** WORK REQUEST **
The response must consist of the lines below from the one with "With r²SCAN, we" through the one with "DFT results", exactly as they appear and with both ends kept.
*** Opening of RECORDED INFORMATION ***
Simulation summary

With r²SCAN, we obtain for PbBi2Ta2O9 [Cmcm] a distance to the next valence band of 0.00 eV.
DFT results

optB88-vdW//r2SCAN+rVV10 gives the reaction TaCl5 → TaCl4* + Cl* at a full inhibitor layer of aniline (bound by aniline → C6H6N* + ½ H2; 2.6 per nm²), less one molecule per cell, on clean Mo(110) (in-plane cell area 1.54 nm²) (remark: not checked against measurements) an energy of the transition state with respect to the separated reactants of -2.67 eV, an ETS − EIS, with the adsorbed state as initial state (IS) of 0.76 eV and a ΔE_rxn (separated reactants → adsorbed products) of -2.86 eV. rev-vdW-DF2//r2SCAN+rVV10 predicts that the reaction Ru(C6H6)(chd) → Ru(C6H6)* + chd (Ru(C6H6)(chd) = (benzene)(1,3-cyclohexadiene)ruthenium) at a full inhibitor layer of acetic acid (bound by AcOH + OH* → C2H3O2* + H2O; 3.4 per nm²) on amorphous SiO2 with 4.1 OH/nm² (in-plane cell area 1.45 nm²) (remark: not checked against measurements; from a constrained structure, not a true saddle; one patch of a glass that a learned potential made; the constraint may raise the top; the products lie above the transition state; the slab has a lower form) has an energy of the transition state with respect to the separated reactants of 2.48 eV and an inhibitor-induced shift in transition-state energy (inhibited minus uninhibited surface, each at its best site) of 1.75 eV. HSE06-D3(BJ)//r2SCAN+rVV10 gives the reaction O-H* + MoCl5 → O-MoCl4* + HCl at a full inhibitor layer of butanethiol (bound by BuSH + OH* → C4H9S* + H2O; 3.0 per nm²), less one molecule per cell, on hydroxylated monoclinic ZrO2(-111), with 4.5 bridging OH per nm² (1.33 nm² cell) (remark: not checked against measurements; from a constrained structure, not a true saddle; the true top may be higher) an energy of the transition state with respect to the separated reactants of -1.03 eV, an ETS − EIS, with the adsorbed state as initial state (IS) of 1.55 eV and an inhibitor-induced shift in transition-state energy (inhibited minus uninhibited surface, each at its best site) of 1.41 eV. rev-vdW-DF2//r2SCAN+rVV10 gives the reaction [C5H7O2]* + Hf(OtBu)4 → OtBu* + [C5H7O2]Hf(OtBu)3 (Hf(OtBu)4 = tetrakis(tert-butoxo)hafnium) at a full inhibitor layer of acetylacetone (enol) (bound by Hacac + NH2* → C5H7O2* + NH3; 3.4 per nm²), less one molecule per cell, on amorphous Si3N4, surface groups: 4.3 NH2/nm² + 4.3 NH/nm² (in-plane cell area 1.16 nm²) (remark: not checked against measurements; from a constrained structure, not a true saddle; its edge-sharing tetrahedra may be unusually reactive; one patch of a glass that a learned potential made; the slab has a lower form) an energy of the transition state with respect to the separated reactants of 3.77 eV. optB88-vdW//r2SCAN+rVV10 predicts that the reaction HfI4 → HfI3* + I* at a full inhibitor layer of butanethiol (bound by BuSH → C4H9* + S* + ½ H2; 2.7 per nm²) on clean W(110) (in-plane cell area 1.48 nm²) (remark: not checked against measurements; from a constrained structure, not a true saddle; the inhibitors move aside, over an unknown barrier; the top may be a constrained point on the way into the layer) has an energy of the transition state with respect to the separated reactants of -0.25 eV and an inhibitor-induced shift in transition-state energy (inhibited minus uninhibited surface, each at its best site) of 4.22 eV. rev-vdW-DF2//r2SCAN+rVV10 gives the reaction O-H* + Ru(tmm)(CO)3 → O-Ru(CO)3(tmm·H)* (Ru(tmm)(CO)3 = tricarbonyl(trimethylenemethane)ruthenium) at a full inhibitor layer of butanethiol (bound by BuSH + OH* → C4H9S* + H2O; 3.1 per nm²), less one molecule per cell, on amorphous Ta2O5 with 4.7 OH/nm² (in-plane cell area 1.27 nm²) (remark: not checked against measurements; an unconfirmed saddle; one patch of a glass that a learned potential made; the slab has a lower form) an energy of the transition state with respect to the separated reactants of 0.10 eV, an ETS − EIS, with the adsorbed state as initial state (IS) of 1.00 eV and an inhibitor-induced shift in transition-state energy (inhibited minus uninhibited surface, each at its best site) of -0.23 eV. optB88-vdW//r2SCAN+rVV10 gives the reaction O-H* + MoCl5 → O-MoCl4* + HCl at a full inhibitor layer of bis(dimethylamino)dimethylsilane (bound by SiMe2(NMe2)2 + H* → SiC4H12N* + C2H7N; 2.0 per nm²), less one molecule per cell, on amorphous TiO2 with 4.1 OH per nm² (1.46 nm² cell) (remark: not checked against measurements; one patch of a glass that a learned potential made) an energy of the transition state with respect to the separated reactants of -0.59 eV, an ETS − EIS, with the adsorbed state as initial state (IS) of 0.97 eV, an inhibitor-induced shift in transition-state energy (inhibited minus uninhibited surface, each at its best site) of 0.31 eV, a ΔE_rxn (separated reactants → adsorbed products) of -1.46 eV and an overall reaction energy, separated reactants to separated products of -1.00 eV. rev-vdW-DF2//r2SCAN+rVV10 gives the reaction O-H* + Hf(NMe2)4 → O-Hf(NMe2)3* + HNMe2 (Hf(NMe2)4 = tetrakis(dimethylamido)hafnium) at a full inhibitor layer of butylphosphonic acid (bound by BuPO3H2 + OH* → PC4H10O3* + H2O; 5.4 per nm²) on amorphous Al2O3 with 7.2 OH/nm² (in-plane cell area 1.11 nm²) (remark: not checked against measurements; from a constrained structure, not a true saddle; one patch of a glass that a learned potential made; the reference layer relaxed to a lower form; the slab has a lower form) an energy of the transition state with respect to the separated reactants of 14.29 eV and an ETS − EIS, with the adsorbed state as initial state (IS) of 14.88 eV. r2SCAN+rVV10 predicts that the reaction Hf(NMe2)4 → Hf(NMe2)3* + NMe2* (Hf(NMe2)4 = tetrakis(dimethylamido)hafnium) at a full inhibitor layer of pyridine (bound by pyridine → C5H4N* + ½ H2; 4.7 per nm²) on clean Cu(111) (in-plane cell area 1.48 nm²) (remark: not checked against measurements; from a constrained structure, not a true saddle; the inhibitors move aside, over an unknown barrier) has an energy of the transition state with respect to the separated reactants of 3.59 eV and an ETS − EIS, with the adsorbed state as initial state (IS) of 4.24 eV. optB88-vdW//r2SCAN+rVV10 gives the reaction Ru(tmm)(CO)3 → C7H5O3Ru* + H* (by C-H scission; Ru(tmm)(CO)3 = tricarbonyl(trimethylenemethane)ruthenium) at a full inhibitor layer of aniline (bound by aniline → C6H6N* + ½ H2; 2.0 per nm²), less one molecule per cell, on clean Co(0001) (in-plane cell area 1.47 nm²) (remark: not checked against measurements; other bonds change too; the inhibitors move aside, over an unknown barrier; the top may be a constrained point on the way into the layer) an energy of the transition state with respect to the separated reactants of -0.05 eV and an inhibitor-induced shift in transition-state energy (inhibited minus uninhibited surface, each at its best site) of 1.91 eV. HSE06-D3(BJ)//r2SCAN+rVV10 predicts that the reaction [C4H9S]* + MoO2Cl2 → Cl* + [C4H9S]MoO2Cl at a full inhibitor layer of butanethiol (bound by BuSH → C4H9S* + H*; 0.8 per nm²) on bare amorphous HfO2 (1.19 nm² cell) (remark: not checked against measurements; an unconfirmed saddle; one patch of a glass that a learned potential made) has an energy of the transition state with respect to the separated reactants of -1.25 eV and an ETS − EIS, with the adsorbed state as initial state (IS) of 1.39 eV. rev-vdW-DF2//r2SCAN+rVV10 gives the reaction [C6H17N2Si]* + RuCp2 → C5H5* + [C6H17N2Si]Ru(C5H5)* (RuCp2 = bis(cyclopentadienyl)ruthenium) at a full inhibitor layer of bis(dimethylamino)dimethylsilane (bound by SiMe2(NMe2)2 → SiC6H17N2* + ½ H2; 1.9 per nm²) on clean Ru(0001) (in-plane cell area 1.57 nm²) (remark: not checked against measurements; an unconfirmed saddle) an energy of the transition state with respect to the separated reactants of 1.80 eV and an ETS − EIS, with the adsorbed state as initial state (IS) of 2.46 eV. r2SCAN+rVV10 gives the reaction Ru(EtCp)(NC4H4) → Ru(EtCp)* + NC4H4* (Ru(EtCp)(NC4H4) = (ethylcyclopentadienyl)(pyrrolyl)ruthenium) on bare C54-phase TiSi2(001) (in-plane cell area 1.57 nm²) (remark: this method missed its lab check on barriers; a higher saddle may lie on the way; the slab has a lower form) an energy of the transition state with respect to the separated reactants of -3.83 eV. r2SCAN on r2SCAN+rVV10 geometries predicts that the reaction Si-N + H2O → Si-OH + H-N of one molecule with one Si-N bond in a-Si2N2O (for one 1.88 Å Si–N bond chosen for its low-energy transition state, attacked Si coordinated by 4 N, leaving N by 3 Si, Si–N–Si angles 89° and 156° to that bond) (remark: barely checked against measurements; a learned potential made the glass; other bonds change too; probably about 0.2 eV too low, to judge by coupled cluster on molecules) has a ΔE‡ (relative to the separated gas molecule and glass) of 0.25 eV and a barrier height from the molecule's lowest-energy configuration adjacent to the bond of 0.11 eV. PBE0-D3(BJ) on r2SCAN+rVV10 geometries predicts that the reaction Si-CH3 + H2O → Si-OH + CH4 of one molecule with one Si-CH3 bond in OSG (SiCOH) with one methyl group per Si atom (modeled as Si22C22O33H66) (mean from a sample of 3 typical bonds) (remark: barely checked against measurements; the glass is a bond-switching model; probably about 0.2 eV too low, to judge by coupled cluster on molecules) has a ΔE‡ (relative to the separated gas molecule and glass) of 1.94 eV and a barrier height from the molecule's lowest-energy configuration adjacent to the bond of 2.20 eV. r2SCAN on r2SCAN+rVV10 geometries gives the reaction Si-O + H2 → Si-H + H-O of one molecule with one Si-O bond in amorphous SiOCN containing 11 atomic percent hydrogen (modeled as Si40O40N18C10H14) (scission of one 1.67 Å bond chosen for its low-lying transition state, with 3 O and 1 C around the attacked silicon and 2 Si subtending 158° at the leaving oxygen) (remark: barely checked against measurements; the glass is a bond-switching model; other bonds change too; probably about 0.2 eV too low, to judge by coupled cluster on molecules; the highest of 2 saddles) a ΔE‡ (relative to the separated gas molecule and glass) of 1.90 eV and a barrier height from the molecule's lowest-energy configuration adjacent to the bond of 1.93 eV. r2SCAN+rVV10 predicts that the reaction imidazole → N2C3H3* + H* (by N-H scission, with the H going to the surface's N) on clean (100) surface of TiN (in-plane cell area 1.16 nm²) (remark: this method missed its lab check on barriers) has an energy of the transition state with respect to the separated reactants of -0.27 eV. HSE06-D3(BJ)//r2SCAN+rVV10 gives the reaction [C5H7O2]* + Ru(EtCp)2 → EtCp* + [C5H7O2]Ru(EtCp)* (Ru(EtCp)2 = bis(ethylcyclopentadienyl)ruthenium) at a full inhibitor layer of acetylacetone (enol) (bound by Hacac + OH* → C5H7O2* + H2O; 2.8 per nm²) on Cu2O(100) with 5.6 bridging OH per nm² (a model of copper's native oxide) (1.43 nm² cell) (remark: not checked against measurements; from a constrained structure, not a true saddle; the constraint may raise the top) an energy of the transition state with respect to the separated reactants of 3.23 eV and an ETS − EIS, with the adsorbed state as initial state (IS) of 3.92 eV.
*** Close of RECORDED INFORMATION ***
** ANSWER AREA **
With r²SCAN, we obtain for PbBi2Ta2O9 [Cmcm] a distance to the next valence band of 0.00 eV.
DFT results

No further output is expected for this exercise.